-- Work request --
From the records that follow, copy every line that contains the word "phases".

(Stored items)
Computed values

methylated amorphous SiO2 (a model of SiOCH), with 2.8 Si-CH3 and 1.4 OH per nm², pyrrole adsorbed, 1.45 nm² cell / transition-state theory on rev-vdW-DF2//r2SCAN+rVV10 (remark: not checked against measurements; one patch of a glass that a learned potential made; the slab may have a lower form) / Arrhenius activation energy of molecular desorption (250 °C): 0.52 eV / log10 of the rate constant of molecular desorption in s⁻¹ (150 °C): 9.9 / log10 of the rate constant of molecular desorption in s⁻¹ (250 °C): 11.1 / log10 of the rate constant of molecular desorption in s⁻¹ (350 °C): 11.9 / log10 of the rate constant of molecular desorption in s⁻¹ (450 °C): 12.5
Crystal; Symmetry; Functional; Result
corundum-type Mg₄Ta₂O₉; P3̄c1; HSE06; "computed min. direct gap 6.03 eV; mass density 6.20 g cm⁻³; energy above the lowest-energy combination of other phases -28 meV/atom"
CdZnSn2As4; I-4; HSE06+D3; "computed min. direct gap 0.66 eV; computed energy gap including spin-orbit interaction 0.54 eV; mass density 5.76 g cm⁻³; energy above the lowest-energy combination of other phases 5 meV/atom"
rhombohedral LiYS₂; R3̄m; G0W0 with the Bethe-Salpeter equation (from r²SCAN); "G0W0-BSE energy of the first direct exciton 4.24 eV; computed exciton binding energy Eb accounted for in the optical band gap 0.42 eV"
tetragonal Na₂CaP₄O₁₂; P4/nbm; r2SCAN; enthalpy of formation -2.57 eV per atom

-- Your response --
corundum-type Mg₄Ta₂O₉; P3̄c1; HSE06; "computed min. direct gap 6.03 eV; mass density 6.20 g cm⁻³; energy above the lowest-energy combination of other phases -28 meV/atom"
CdZnSn2As4; I-4; HSE06+D3; "computed min. direct gap 0.66 eV; computed energy gap including spin-orbit interaction 0.54 eV; mass density 5.76 g cm⁻³; energy above the lowest-energy combination of other phases 5 meV/atom"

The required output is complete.